Problem to work on: Reading the listing that follows, count the lines where "surface" appears, and answer with only that count.
* * * * * * *
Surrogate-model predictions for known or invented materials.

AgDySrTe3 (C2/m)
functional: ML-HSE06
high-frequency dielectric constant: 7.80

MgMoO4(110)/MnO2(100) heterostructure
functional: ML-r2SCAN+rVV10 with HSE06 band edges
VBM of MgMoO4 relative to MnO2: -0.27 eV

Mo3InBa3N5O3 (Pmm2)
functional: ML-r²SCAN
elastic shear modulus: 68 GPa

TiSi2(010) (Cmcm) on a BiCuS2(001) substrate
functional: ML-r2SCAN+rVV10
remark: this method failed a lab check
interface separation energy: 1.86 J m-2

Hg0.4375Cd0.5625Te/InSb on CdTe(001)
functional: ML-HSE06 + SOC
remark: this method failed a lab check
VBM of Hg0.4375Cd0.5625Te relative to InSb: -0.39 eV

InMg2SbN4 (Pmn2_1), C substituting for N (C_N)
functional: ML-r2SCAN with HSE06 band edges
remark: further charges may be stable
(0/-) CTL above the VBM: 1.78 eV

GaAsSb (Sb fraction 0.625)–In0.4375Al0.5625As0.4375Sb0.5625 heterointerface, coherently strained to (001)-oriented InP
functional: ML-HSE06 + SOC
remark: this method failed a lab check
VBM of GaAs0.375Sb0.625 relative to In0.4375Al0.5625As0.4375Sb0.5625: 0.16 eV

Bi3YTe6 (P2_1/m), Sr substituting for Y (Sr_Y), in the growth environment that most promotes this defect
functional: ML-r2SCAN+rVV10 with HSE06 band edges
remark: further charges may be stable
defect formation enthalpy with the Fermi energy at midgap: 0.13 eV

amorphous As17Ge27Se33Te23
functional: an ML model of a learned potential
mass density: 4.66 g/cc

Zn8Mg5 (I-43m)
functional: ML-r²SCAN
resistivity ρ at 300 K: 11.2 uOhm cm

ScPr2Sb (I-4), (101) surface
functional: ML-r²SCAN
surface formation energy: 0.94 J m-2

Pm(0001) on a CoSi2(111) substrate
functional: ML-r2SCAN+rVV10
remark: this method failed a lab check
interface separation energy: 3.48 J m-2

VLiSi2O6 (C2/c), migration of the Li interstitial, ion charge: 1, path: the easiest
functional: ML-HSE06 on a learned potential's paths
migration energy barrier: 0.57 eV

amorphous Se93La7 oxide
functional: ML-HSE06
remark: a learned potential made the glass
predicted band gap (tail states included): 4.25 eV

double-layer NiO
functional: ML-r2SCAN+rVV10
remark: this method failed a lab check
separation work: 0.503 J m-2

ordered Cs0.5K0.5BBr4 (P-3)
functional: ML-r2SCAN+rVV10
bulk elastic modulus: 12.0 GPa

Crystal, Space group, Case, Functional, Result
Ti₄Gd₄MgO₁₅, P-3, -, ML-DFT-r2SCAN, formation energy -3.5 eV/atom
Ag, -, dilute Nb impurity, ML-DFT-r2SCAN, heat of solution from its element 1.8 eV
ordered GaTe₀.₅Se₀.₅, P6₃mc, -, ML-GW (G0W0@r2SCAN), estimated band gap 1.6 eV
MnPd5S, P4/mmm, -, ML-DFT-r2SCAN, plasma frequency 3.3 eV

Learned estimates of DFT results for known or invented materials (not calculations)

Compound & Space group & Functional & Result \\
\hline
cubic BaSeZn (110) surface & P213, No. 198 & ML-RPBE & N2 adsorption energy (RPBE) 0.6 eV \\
* * * * * * *
Exercise solution: 3